Scan the entries below for the string "mass" and copy every line where it turns up.

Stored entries
= = = =

Estimates from a network trained on simulations (not calculations)

Calculations on a Fe (110) coating on olivine-type BeAl2O4 (100) with ML-r2SCAN+rVV10 with HSE06 band edges yield a φBn of 4.70 eV.
With ML-r2SCANh, we obtain for BiTiSbO6 (P312, No. 149) a total (electronic + ionic) dielectric constant of 48.9.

Predictions of a model fitted to DFT for materials that may not exist

ML-r2SCAN run on orthorhombic MgO₆SrTi₂ (Amm2, no. 38) finished: largest longitudinal d = 44 pC/N
ML-r2SCAN run on orthorhombic CaO₄SiSr (P2₁2₁2₁, no. 19) finished: largest longitudinal d = 1 pC/N
ML-r2SCAN run on monoclinic AlNdS₅Zn₂ (P2₁, no. 4) finished: largest longitudinal d = 5 pC/N
ML-r2SCAN run on trigonal C₂CaO₆Sr (P321, no. 150) finished: largest longitudinal d = 1 pC/N
ML-r2SCAN+rVV10 and r2SCAN run on rhombohedral AsSSbSe₂ (R3m, no. 160) finished: largest longitudinal d = 30 pC/N
ML-r2SCAN run on monoclinic As₄Ca₄GaLi (Cm, no. 8) finished: largest longitudinal d = 14 pC/N
ML-r2SCAN run on trigonal Ca₃O₂₂Pd₃SeTe₄ (P312, no. 149) finished: largest longitudinal d = 2 pC/N
ML-r2SCAN run on trigonal Fr₃IO₃Te (P3, no. 143) finished: largest longitudinal d = 16 pC/N
ML-r2SCAN run on SrPdTeO6 (P312) finished: largest longitudinal d = 3 pC/N
ML-r2SCAN run on trigonal Dy₃HfO₁₄Y₅ (P321, no. 150) finished: largest longitudinal d = 1 pC/N
ML-r2SCAN+rVV10 and r2SCAN run on RhSCl (P3m1) finished: largest longitudinal d = 4 pC/N
ML-r2SCAN+U and HSE06 run on monoclinic Ba₄O₁₁V₄ (Pm, no. 6) finished: largest longitudinal d = 7 pC/N
ML-r2SCAN run on orthorhombic AcN₅Sn₃ (P2₁2₁2₁, no. 19) finished: largest longitudinal d = 3 pC/N
ML-r2SCAN run on orthorhombic BaBe₂O₂₀V₇ (Ima2, no. 46) finished: largest longitudinal d = 4 pC/N
ML-r2SCAN and HSE06 run on tetragonal AlO₂Rb (I4̄2d, no. 122) finished: largest longitudinal d = 2 pC/N
ML-r2SCAN+rVV10 and r2SCAN run on cubic BeMg₃Se₄ (P4̄3m, no. 215) finished: largest longitudinal d = 3 pC/N
ML-r2SCAN+U and HSE06 run on monoclinic F₁₄NiO₃W₄ (Cm, no. 8) finished: largest longitudinal d = 3 pC/N
ML-r2SCAN+rVV10 and r2SCAN run on monoclinic As₂F₁₂Mg (C2, no. 5) finished: largest longitudinal d = 1 pC/N
ML-r2SCAN run on orthorhombic GaO₅Sr₂Y (Cmc2₁, no. 36) finished: largest longitudinal d = 4 pC/N
ML-r2SCAN run on hexagonal GaNaO₄Si (P6₃, no. 173) finished: largest longitudinal d = 3 pC/N
ML-r2SCAN run on Cs2SnO2 (P212121) finished: largest longitudinal d = 4 pC/N
ML-r2SCAN run on MgCa4O5 (P3m1) finished: largest longitudinal d = 8 pC/N
ML-r2SCAN run on BaBe3O4 (P-62c) finished: largest longitudinal d = 0 pC/N
ML-r2SCAN run on K5AuF4 (Cm) finished: largest longitudinal d = 7 pC/N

compound	space group	system	theory	swap energy ΔE$_{swap}$ for two nearby atoms [eV]
SrPb2(BO3)2	P-3	Sr and Pb on each other's sites, charge: 0	ML-r2SCAN	0.90
Ba$_3$Pb$_2$ThO$_9$	P$\bar{3}$m1	Ba–Pb antisite pair, charge: 0	ML-r2SCAN	3.62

Estimates, from a fitted model

Columns: ML-estimated shear modulus G [GPa]; ML-estimated enthalpy of formation [eV/atom]; ML-estimated linear thermal expansion coefficient [ppm/K]; ML-estimated Debye temperature θ_D [K]
Ga2SrNd2S7: 28.8 -1.81 12 290
AlTi2O: 88 -1.62 10 590
Nb3Te4BrO15: 31.8 -1.89 11 310
Re2Ga2Mg3Ge3O16: 51 -2.17 5.3 450
Ce2SbN0.92C0.08: 36.4 -1.47 12 240
Hf0.88Cd0.12O2: 86 -3.62 6.2 430
Pd2Re: 111 -0.02 9 360
Ca2O: 16.6 -2.14 23 340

A fitted model's guesses (not calculations)

HfO2–Lu2O3–Al2O3 glass (87.6 mol% HfO2, 9.6 mol% Lu2O3, 2.8 mol% Al2O3) by ML-r2SCAN+rVV10 (remark: a learned potential made the glass) → energy of formation -3.7 eV atom⁻¹
amorphous Co91Si9 oxide by ML-r2SCAN+rVV10 (remark: a learned potential made the glass) → energy of formation -1.7 eV atom⁻¹
amorphous Ge18In8Se74 by ML-r2SCAN+rVV10 (remark: a learned potential made the glass) → energy of formation -0.2 eV atom⁻¹
amorphous Sb66La18Cu16 oxide by ML-r2SCAN+rVV10 (remark: a learned potential made the glass) → energy of formation -1.9 eV atom⁻¹
B2O3–SiO2–Al2O3–La2O3 glass (62.1 mol% B2O3, 27.6 mol% SiO2, 5.2 mol% Al2O3, 5.2 mol% La2O3) by ML-r2SCAN+rVV10 (remark: a learned potential made the glass) → energy of formation -2.7 eV atom⁻¹
Al0.8Te0.1Hf0.1O0.77N0.56 glass by ML-r2SCAN+rVV10 (remark: a learned potential made the glass) → energy of formation -2.3 eV atom⁻¹
glassy Ta82Ge16Sb2 (at.%) by ML-r2SCAN+rVV10 (remark: a learned potential made the glass) → energy of formation 0.0 eV atom⁻¹
Ge20As19Se61 glass (at.%) by ML-r2SCAN+rVV10 (remark: a learned potential made the glass) → energy of formation -0.1 eV atom⁻¹
amorphous Nb58Sb42 oxide by ML-r2SCAN+rVV10 (remark: a learned potential made the glass) → energy of formation -2.3 eV atom⁻¹
Sn19Se81 glass (at.%) by ML-r2SCAN+rVV10 (remark: a learned potential made the glass) → energy of formation -0.1 eV atom⁻¹
Si10C78O12 glass (at.%, density 2.686 g/cm³) by ML-r2SCAN+rVV10 (remark: a learned potential made the glass) → energy of formation 0.1 eV atom⁻¹
Ge13Sb82Te5 glass (at.%) by ML-r2SCAN+rVV10 (remark: a learned potential made the glass) → energy of formation 0.1 eV atom⁻¹
In7Ga5As54Se34 glass (at.%) by ML-r2SCAN+rVV10 (remark: a learned potential made the glass) → energy of formation -0.1 eV atom⁻¹
B16C54H30 glass (density 2.004 g/cm³) by ML-r2SCAN+rVV10 (remark: a learned potential made the glass) → energy of formation 0.2 eV atom⁻¹
Ni19Si58N23 glass (at.%) by ML-r²SCAN (remark: a learned potential made the glass) → energy of formation -0.2 eV atom⁻¹
amorphous Lu58Hf42 oxynitride with 50% N by ML-r2SCAN+rVV10 (remark: a learned potential made the glass) → energy of formation -2.7 eV atom⁻¹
ML-r2SCAN+rVV10 gives a-Ta-Zn-O (cation ratio Ta:Zn = 81:19) (remark: a learned potential made the glass) a formation energy per atom of -2.86 eV atom⁻¹.
ML-r2SCAN predicts that Fe-Ni-Zr metallic glass (18 at.% Ni and 5 at.% Zr, balance Fe) (remark: a learned potential made the glass) has a formation energy per atom of 0.07 eV atom⁻¹.
ML-r2SCAN+rVV10 gives P63/mmc GaSe(0001) on P41212 SiO2(100), fit 4 (remark: this method failed a lab check) a W_sep of 0.58 J/m².
an ML model of the study of a defect (r2SCAN, against HSE06's band edges) predicts that interstitial Cu in Ag3Ge5P6 (I-43m) (remark: further charges may be stable) has a defect formation enthalpy at mid-gap EF under the growth conditions most favourable to the defect of 1.31 eV.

Estimates, from a fitted model

Columns: ML-estimated formation enthalpy [eV per atom]; ML-estimated bulk modulus [gigapascals]; ML-estimated Debye temperature [K]; ML-estimated polycrystalline Young's modulus [GPa]
Ge3H2O7: -1.7 87 531 142
Li$_{2}$TiS$_{3}$: -1.5 49.6 389 78
NaZnN: -0.23 80 461 128
CoPd0.292Hg2.628: 0.03 82 172 78
La$_{3}$CoC$_{2}$Br$_{2}$ [#62]: -1.1 57 234 69
SbF$_{5}$: -2.3 14.2 234 34.3
ZrGd$_{2}$: -0.08 47.0 204 65
ScAlCo$_{2}$: -0.50 157 556 238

# Predictions of a model fitted to DFT for real and hypothetical materials

Task: estimate the ML-r²SCAN+rVV10 result for C8H12BClP4Se2Zn [P-1].
Answer: effective mass of holes 5.7 m_0

Q: What does ML-r2SCAN give for Na3GaF6 [P1]?
A: The effective mass of holes is 28.5 m_0.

= = = =

• **Output of the exercise**:
Answer: effective mass of holes 5.7 m_0
A: The effective mass of holes is 28.5 m_0.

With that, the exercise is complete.